▸ Required work: From the entries below, reproduce exactly the line containing "energy of substitution: 5.12 eV", the line containing "Q: What does", and every line in between, with nothing added.

▸ Task material:
::::::

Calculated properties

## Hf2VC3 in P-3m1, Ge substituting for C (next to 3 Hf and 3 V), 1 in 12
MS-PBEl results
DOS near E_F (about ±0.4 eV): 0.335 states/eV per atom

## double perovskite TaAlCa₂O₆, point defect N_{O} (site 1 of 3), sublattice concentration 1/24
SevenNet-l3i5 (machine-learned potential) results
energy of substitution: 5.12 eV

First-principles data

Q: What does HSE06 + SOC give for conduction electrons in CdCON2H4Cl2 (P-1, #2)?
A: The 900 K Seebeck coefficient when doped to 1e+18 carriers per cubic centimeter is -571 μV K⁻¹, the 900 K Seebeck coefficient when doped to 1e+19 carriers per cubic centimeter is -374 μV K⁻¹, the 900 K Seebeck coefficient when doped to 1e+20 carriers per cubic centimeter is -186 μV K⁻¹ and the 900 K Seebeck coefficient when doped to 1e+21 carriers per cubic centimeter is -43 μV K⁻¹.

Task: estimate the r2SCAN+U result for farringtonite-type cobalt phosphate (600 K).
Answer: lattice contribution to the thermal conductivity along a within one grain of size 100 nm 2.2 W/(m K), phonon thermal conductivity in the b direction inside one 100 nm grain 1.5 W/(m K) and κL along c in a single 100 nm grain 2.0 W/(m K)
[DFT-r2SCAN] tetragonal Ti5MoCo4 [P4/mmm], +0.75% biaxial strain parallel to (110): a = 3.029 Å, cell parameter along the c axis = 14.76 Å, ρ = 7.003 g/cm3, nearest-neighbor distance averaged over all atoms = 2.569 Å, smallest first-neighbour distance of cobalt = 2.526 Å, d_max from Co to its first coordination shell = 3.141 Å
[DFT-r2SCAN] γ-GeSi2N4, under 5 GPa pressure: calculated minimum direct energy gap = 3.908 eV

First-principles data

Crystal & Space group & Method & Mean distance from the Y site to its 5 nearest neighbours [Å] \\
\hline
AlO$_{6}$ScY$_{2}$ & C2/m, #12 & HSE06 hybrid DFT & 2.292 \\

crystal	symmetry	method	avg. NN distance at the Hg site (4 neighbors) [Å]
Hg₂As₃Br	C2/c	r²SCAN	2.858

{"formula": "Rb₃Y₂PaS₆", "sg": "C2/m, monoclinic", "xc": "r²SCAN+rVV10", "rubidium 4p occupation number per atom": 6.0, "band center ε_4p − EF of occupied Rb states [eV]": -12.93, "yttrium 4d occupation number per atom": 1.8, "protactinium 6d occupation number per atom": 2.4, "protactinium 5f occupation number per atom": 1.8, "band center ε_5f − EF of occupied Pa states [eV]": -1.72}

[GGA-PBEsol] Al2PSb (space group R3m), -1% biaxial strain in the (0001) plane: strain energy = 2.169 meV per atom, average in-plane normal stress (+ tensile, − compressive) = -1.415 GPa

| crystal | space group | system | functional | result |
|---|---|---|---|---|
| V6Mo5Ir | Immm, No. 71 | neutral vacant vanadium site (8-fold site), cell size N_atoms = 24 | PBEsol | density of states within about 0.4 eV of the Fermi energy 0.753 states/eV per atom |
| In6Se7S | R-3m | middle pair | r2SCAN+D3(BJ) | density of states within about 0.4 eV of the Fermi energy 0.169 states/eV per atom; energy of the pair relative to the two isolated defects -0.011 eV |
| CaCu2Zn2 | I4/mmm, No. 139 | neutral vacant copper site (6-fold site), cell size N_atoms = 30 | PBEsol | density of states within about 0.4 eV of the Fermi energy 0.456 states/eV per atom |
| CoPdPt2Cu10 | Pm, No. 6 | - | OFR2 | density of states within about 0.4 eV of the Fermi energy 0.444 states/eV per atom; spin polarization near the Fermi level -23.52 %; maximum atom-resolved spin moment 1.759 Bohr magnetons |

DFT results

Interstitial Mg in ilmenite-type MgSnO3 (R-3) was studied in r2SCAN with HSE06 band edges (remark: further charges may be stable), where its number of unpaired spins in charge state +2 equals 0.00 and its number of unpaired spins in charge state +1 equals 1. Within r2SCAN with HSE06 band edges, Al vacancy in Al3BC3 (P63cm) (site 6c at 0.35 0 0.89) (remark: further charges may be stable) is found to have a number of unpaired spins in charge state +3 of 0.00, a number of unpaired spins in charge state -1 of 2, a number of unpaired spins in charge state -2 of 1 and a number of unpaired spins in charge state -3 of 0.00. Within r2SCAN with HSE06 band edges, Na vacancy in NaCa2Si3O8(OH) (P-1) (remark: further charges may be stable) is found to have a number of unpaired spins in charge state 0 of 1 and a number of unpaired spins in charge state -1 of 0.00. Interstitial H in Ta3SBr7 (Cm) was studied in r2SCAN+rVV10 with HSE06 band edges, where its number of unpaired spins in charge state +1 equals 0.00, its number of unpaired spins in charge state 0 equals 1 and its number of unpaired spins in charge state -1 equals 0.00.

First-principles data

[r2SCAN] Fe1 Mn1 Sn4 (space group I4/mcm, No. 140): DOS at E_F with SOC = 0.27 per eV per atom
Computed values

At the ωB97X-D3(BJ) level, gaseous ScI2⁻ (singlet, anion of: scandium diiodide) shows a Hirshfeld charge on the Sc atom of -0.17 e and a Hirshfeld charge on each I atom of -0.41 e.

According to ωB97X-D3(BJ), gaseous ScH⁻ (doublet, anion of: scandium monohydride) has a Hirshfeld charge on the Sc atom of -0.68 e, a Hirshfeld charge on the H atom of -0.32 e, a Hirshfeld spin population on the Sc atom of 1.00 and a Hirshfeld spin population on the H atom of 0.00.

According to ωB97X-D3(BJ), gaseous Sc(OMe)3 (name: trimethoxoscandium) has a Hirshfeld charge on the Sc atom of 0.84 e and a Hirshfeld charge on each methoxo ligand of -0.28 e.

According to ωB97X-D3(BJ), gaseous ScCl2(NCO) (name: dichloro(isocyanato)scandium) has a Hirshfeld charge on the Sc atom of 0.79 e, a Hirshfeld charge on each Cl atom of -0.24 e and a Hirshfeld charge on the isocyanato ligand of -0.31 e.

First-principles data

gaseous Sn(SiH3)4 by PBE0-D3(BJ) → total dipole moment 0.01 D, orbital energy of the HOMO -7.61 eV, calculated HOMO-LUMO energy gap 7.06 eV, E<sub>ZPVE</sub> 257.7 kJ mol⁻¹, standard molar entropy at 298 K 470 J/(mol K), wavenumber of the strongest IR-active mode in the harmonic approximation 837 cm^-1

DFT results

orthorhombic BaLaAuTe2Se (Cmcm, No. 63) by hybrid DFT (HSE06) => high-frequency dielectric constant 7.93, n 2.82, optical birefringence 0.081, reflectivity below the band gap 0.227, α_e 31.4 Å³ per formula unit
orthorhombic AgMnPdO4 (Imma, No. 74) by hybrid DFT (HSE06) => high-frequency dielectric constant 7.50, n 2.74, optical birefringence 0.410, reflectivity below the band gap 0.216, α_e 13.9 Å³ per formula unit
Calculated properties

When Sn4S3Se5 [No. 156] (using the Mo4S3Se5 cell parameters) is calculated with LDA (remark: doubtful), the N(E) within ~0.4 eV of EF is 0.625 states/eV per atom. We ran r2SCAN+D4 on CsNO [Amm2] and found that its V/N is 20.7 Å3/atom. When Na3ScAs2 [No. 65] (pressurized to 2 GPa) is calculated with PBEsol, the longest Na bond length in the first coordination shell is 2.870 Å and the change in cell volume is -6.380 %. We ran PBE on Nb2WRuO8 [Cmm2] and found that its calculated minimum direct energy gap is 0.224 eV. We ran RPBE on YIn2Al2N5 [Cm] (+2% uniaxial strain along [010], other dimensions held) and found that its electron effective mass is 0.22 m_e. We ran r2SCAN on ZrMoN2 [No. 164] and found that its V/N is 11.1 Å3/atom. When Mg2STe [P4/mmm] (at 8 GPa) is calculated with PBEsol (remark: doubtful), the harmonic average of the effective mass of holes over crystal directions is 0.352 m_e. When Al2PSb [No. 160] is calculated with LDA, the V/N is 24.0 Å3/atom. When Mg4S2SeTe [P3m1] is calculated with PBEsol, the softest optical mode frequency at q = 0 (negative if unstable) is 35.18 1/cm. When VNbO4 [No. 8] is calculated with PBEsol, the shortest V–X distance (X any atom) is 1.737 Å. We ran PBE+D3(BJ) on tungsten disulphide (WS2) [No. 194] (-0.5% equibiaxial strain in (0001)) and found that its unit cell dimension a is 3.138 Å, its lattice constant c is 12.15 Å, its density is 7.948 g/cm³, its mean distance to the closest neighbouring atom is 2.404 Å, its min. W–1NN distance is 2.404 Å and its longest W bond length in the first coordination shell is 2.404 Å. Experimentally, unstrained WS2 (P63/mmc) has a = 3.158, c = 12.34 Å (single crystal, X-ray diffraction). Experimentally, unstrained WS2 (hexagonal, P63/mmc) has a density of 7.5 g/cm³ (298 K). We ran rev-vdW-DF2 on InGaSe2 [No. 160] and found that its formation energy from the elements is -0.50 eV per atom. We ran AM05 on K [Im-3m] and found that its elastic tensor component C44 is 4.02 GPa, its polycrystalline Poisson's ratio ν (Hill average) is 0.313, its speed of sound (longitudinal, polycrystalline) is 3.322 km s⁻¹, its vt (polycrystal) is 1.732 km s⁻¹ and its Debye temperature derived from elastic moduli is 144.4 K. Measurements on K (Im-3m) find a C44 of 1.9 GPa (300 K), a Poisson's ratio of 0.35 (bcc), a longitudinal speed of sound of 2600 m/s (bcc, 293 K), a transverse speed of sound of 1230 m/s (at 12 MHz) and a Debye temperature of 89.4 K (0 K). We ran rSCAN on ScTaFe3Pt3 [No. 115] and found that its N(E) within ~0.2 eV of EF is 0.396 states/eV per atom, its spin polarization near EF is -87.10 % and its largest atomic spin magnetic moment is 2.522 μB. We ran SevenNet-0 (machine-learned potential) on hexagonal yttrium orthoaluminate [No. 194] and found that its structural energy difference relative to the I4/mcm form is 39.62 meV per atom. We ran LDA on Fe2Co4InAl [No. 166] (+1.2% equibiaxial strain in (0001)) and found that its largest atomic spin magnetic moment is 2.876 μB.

::::::

▸ Task answer:
energy of substitution: 5.12 eV

First-principles data

Q: What does HSE06 + SOC give for conduction electrons in CdCON2H4Cl2 (P-1, #2)?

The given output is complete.